Extract from the entries below, exactly as given, only the lines from the line containing "ideal work of separation: 2.48 J m⁻²" to the line containing "P4/mmm NbIr(110) on", both lines included.

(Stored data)
● ● ● ● ● ● ●

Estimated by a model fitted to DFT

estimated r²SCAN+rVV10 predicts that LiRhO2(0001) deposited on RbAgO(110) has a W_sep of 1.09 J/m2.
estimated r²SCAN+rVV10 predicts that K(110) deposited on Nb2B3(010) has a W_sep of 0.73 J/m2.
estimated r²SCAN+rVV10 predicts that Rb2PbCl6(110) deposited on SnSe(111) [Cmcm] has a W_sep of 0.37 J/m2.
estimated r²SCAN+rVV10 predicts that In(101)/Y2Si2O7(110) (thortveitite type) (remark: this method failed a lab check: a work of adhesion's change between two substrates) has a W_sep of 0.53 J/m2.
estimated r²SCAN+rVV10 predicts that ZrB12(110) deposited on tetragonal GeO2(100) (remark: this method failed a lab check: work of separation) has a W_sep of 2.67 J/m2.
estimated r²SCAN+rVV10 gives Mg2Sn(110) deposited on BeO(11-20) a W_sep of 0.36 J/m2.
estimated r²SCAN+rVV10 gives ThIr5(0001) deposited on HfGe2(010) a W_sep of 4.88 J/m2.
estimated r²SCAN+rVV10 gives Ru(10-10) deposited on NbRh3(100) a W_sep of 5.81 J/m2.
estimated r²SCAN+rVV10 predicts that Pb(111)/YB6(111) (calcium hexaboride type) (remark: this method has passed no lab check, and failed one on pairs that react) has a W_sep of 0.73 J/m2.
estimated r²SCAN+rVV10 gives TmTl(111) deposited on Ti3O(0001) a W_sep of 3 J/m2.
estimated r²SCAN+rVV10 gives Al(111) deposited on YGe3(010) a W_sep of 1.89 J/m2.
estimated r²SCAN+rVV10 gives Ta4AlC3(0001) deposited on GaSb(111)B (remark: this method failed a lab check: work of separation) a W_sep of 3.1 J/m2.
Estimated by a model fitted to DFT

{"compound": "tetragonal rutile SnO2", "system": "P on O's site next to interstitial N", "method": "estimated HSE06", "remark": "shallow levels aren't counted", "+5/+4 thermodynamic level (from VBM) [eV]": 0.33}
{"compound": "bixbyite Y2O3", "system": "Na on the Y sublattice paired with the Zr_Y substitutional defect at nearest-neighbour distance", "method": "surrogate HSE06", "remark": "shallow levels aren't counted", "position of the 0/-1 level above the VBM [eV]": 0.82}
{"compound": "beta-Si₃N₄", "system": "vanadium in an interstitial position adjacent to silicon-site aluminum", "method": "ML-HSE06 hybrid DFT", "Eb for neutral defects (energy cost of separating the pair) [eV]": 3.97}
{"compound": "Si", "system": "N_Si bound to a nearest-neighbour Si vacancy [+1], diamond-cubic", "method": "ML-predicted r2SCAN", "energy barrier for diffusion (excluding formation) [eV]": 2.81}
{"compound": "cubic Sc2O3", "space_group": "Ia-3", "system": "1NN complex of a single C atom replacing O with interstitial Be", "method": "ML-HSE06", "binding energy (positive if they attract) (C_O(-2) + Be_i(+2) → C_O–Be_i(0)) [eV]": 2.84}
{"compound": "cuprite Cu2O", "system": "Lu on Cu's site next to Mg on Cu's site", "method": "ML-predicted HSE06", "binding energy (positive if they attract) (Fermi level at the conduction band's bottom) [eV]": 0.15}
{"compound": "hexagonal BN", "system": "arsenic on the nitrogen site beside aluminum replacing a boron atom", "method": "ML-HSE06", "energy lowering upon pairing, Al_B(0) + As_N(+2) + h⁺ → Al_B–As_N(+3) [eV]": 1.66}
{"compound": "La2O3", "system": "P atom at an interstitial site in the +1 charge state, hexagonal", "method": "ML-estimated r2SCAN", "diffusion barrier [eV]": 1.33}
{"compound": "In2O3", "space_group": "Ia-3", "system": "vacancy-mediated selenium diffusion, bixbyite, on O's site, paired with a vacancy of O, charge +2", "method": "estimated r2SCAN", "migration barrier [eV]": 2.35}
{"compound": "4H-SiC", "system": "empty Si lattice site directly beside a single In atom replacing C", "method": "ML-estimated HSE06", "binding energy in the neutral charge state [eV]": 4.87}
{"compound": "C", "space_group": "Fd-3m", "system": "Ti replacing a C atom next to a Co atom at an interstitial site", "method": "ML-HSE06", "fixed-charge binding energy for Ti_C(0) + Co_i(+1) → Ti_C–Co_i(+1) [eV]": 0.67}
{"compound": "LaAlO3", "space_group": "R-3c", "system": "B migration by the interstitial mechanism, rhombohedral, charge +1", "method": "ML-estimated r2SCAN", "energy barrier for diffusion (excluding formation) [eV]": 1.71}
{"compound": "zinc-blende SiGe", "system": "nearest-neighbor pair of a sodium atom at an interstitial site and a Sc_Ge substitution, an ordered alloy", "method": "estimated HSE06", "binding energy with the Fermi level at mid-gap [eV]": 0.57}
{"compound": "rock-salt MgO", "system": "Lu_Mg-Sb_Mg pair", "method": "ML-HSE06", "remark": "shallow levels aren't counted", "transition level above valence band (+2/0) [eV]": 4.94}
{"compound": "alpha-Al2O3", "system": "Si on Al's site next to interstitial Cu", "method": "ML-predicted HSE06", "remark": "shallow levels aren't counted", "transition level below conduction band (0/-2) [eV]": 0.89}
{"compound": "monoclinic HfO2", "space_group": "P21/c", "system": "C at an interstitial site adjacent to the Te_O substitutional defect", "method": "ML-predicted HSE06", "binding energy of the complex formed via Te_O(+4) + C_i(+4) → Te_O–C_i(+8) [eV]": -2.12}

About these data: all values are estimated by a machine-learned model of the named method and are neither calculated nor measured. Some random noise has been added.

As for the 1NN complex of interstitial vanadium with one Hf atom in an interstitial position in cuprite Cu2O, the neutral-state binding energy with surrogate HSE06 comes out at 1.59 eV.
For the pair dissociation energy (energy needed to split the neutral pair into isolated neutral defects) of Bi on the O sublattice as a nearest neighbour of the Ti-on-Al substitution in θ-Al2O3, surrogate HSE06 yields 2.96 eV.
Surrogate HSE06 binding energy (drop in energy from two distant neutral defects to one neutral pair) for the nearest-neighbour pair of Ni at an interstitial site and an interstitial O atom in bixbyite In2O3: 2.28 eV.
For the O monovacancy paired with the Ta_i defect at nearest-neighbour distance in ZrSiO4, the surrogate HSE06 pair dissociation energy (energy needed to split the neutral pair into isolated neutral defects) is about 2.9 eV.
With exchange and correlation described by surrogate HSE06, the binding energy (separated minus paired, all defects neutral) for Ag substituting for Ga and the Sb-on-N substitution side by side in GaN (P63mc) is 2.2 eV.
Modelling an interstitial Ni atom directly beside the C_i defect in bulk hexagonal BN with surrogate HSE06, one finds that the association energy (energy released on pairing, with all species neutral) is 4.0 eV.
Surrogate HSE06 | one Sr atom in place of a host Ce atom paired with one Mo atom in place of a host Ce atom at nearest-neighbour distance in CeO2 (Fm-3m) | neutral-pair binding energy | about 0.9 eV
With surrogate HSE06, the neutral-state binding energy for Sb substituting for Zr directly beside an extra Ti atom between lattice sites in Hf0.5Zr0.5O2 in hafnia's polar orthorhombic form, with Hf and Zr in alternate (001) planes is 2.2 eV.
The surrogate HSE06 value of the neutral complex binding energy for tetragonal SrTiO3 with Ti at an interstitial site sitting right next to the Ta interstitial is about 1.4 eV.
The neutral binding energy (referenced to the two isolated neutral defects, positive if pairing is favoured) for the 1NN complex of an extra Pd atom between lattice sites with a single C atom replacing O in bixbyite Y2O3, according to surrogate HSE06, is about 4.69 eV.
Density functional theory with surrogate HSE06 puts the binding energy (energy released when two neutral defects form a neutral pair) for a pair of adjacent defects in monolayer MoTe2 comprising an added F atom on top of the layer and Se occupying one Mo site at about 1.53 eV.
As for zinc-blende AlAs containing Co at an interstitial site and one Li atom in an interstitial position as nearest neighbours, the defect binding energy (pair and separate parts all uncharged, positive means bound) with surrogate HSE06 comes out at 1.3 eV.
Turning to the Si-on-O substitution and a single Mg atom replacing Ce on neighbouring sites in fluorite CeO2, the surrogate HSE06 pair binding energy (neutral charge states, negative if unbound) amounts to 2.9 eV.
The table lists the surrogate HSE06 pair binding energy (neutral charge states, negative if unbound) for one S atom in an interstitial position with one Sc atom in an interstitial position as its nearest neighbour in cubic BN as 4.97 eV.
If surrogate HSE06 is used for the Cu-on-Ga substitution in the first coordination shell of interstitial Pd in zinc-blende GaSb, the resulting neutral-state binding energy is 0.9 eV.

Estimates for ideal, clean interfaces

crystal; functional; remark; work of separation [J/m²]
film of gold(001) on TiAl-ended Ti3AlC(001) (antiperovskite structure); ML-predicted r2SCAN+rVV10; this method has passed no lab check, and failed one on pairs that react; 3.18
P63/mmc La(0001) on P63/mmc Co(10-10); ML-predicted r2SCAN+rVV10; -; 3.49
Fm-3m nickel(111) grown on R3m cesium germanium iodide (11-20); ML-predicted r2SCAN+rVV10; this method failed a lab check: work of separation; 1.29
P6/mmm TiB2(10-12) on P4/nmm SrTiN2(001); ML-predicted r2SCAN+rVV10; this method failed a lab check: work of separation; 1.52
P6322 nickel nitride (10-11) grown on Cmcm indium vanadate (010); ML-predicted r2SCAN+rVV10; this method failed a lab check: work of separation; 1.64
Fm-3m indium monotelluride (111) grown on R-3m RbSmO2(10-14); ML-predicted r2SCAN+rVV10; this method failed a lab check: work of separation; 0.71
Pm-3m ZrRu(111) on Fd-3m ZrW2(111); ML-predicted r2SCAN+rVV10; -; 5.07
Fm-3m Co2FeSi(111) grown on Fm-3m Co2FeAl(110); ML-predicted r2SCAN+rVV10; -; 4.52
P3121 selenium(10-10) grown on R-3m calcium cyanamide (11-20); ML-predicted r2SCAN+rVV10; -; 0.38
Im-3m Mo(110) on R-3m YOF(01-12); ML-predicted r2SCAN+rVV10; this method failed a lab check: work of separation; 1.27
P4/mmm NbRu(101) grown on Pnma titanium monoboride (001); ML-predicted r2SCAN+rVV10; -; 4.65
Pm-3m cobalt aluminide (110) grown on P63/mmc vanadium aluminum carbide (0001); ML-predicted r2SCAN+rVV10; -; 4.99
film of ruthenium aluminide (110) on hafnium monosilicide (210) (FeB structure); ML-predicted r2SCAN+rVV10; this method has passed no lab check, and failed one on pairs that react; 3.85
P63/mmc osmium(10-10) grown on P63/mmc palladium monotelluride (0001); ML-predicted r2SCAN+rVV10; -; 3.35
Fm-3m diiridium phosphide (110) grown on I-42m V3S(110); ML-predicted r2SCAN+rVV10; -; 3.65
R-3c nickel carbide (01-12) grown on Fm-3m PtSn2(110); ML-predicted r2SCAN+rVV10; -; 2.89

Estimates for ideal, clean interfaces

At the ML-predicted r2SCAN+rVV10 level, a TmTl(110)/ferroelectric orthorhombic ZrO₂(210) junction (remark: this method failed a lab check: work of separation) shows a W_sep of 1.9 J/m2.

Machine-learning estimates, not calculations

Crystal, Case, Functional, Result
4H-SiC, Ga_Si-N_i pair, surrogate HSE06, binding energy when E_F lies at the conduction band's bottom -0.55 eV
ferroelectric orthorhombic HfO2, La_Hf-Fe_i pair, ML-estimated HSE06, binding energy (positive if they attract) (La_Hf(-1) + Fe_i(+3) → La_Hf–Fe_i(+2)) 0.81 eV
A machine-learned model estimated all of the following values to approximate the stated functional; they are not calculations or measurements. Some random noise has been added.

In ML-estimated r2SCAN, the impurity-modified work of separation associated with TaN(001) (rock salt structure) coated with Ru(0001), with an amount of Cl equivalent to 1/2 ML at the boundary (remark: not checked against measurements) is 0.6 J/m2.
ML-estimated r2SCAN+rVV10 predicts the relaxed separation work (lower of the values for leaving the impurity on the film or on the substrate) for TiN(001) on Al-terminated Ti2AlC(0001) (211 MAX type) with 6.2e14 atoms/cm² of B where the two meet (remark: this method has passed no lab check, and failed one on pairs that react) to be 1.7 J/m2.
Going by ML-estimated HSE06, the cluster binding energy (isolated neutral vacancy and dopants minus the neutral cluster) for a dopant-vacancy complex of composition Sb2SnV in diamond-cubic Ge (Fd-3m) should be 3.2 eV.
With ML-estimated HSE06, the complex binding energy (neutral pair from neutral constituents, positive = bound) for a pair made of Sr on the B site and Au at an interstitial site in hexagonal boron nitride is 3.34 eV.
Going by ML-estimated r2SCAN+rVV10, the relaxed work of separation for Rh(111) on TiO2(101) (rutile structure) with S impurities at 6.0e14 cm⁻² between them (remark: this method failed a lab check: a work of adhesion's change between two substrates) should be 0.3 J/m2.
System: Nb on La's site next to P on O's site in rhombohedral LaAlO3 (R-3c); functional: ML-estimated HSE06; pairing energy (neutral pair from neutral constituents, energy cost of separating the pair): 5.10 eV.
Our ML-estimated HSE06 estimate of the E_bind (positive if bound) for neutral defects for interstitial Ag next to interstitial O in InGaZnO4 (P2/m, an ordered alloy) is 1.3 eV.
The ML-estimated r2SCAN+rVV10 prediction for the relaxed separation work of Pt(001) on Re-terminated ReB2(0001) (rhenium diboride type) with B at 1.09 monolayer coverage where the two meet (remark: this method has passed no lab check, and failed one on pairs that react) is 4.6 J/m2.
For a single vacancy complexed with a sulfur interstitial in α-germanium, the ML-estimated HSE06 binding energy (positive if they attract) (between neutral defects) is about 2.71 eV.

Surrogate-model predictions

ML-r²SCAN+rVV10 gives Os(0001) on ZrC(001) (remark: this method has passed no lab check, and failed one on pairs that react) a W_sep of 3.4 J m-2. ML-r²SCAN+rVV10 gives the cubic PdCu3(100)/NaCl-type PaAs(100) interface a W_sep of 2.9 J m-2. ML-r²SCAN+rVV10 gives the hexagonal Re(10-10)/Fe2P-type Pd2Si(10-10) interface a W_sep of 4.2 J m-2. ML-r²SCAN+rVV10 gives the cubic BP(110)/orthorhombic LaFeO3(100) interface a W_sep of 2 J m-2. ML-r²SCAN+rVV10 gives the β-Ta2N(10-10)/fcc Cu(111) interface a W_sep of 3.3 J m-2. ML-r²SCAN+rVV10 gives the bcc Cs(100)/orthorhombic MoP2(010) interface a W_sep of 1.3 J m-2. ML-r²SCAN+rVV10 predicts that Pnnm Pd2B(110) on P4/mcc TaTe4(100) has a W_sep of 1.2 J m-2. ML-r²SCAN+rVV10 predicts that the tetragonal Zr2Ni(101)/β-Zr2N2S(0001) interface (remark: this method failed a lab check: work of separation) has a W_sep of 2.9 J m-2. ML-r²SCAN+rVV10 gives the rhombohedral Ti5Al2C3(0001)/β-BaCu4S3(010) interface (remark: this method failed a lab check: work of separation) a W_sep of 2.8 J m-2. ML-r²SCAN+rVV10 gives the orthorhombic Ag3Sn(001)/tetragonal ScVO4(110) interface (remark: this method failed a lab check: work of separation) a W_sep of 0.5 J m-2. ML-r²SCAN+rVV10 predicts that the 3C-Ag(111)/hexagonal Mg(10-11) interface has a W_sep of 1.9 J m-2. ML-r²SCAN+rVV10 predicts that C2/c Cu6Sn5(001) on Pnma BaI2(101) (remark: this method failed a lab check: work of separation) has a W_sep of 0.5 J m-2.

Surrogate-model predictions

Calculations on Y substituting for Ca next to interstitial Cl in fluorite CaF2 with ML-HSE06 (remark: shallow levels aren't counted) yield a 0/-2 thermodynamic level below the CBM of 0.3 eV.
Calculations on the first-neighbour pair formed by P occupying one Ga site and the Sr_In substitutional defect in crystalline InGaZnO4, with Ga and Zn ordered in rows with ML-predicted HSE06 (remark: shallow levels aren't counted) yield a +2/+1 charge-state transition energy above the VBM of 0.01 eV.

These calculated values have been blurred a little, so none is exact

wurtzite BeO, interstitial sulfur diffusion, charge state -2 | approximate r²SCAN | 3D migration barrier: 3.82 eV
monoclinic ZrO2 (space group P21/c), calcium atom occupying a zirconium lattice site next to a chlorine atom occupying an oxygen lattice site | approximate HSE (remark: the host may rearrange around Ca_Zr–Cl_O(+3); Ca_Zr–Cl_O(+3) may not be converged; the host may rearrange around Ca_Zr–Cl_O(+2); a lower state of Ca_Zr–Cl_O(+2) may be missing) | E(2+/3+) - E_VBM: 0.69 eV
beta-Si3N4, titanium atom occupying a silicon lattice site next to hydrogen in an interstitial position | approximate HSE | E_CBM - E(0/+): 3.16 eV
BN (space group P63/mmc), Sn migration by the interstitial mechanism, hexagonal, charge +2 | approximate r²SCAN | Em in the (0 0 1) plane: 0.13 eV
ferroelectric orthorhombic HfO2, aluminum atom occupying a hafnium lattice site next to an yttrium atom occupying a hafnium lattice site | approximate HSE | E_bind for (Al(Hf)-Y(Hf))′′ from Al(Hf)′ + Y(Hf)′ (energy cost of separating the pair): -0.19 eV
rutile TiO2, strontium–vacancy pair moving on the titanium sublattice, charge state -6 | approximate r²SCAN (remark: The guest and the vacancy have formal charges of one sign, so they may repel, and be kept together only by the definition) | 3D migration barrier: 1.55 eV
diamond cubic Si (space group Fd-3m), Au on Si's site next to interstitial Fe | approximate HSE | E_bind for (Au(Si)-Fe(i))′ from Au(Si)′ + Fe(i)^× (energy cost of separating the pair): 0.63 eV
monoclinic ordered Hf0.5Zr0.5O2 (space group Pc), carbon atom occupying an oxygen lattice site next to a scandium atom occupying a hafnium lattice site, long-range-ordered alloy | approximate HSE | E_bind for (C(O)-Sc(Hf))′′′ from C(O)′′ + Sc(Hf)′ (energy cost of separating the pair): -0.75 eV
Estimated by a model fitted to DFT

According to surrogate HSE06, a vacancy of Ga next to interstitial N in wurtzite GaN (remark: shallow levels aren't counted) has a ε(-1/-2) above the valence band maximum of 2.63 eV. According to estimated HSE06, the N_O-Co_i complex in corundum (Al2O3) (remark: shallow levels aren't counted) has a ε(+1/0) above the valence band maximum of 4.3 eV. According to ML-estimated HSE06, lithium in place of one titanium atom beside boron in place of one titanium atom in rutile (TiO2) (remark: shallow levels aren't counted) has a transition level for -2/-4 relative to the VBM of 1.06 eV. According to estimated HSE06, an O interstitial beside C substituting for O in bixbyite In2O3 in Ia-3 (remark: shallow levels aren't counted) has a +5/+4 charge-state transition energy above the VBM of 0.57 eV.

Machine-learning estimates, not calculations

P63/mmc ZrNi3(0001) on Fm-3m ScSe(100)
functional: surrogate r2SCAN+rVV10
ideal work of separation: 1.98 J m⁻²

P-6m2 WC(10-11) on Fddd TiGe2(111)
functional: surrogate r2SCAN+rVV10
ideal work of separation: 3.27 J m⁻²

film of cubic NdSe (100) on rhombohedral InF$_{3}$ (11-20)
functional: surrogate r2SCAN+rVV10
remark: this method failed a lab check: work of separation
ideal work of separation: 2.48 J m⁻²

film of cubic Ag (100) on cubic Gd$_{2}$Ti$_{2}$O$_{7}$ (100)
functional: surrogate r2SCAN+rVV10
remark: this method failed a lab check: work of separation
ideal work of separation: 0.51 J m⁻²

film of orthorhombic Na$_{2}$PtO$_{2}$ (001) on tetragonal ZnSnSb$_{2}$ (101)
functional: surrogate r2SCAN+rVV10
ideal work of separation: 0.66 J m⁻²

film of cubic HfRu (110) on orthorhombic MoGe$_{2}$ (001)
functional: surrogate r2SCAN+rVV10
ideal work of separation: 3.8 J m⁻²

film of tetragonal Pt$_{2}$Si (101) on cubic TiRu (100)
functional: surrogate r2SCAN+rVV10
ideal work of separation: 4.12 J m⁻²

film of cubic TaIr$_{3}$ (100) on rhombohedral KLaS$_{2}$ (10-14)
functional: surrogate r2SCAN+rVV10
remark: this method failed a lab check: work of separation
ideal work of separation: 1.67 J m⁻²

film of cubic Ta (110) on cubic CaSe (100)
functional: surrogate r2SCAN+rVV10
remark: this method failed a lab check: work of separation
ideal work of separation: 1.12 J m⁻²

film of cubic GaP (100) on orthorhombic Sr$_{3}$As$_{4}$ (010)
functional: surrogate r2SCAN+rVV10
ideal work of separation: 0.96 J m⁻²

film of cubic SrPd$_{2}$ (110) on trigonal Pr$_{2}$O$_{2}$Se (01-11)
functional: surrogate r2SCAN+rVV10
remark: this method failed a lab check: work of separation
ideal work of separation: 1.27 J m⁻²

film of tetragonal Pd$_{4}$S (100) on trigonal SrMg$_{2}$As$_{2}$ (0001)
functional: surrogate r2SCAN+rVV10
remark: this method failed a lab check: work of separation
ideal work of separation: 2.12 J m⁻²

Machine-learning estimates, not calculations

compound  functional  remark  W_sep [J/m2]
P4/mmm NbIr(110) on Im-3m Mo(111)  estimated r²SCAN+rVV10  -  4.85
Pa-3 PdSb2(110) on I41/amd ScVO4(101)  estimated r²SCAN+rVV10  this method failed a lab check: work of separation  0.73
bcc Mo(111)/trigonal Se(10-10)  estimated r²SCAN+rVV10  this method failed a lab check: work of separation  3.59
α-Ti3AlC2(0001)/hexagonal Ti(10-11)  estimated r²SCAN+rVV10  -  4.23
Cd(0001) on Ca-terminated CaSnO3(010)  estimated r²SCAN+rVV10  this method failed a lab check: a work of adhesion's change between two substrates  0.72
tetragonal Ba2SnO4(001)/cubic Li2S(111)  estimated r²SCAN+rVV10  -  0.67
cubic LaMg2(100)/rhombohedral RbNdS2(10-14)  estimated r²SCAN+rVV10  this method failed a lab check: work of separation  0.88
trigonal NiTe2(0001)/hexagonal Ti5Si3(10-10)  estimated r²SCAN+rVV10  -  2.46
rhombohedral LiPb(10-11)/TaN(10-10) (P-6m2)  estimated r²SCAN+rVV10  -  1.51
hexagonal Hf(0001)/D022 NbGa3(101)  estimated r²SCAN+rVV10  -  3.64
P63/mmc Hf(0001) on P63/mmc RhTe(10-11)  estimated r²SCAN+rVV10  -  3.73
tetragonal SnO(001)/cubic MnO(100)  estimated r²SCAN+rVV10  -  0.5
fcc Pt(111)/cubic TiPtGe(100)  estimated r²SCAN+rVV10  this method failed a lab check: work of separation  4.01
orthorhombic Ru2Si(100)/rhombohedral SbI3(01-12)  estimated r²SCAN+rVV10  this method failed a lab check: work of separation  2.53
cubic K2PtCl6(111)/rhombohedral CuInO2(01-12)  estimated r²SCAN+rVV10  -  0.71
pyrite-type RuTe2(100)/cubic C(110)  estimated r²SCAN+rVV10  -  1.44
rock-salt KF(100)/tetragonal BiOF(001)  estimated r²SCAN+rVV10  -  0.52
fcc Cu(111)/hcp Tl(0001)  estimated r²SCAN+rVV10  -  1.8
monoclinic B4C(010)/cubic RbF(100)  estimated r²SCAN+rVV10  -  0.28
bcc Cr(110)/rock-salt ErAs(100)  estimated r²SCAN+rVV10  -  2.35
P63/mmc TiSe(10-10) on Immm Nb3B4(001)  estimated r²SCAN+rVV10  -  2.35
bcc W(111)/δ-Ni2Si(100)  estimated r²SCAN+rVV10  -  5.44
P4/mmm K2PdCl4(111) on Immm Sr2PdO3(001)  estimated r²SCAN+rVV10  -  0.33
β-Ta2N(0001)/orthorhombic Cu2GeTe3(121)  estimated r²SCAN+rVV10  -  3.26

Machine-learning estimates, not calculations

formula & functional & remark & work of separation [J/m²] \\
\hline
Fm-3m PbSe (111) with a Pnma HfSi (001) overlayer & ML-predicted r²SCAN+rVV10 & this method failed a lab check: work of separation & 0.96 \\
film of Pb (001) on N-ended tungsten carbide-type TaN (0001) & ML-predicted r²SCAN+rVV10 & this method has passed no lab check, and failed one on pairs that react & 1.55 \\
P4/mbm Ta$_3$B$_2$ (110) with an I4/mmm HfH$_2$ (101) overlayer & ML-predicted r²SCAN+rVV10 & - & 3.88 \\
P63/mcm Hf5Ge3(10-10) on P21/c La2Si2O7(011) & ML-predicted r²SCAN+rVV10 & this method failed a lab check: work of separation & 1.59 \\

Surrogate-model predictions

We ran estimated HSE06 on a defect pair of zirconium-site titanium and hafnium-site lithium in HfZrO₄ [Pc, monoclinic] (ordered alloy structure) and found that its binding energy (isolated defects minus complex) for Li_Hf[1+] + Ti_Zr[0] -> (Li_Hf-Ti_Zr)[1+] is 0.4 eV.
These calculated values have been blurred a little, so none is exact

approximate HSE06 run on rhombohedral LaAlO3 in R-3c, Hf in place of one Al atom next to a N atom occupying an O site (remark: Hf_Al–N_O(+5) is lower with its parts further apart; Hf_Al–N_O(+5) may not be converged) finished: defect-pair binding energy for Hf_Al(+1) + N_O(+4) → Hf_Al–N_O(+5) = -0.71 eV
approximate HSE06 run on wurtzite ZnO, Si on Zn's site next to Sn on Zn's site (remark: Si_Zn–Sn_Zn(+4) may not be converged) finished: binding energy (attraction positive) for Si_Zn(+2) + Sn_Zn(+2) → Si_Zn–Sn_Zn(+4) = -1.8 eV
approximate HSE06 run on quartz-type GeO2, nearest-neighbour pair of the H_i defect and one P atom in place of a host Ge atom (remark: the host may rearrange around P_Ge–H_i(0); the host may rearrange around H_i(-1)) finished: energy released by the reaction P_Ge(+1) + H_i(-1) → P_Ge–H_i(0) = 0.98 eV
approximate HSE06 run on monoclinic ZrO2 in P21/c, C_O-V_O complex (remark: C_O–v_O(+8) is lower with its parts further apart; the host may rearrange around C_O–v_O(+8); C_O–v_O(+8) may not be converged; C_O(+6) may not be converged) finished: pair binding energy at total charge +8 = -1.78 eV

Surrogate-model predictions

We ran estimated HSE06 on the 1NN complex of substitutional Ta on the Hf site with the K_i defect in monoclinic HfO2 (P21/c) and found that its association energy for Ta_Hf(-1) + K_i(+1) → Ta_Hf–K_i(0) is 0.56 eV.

● ● ● ● ● ● ●

EXPECTED ANSWER:
ideal work of separation: 2.48 J m⁻²

film of cubic Ag (100) on cubic Gd$_{2}$Ti$_{2}$O$_{7}$ (100)
functional: surrogate r2SCAN+rVV10
remark: this method failed a lab check: work of separation
ideal work of separation: 0.51 J m⁻²

film of orthorhombic Na$_{2}$PtO$_{2}$ (001) on tetragonal ZnSnSb$_{2}$ (101)
functional: surrogate r2SCAN+rVV10
ideal work of separation: 0.66 J m⁻²

film of cubic HfRu (110) on orthorhombic MoGe$_{2}$ (001)
functional: surrogate r2SCAN+rVV10
ideal work of separation: 3.8 J m⁻²

film of tetragonal Pt$_{2}$Si (101) on cubic TiRu (100)
functional: surrogate r2SCAN+rVV10
ideal work of separation: 4.12 J m⁻²

film of cubic TaIr$_{3}$ (100) on rhombohedral KLaS$_{2}$ (10-14)
functional: surrogate r2SCAN+rVV10
remark: this method failed a lab check: work of separation
ideal work of separation: 1.67 J m⁻²

film of cubic Ta (110) on cubic CaSe (100)
functional: surrogate r2SCAN+rVV10
remark: this method failed a lab check: work of separation
ideal work of separation: 1.12 J m⁻²

film of cubic GaP (100) on orthorhombic Sr$_{3}$As$_{4}$ (010)
functional: surrogate r2SCAN+rVV10
ideal work of separation: 0.96 J m⁻²

film of cubic SrPd$_{2}$ (110) on trigonal Pr$_{2}$O$_{2}$Se (01-11)
functional: surrogate r2SCAN+rVV10
remark: this method failed a lab check: work of separation
ideal work of separation: 1.27 J m⁻²

film of tetragonal Pd$_{4}$S (100) on trigonal SrMg$_{2}$As$_{2}$ (0001)
functional: surrogate r2SCAN+rVV10
remark: this method failed a lab check: work of separation
ideal work of separation: 2.12 J m⁻²

Machine-learning estimates, not calculations

compound  functional  remark  W_sep [J/m2]
P4/mmm NbIr(110) on Im-3m Mo(111)  estimated r²SCAN+rVV10  -  4.85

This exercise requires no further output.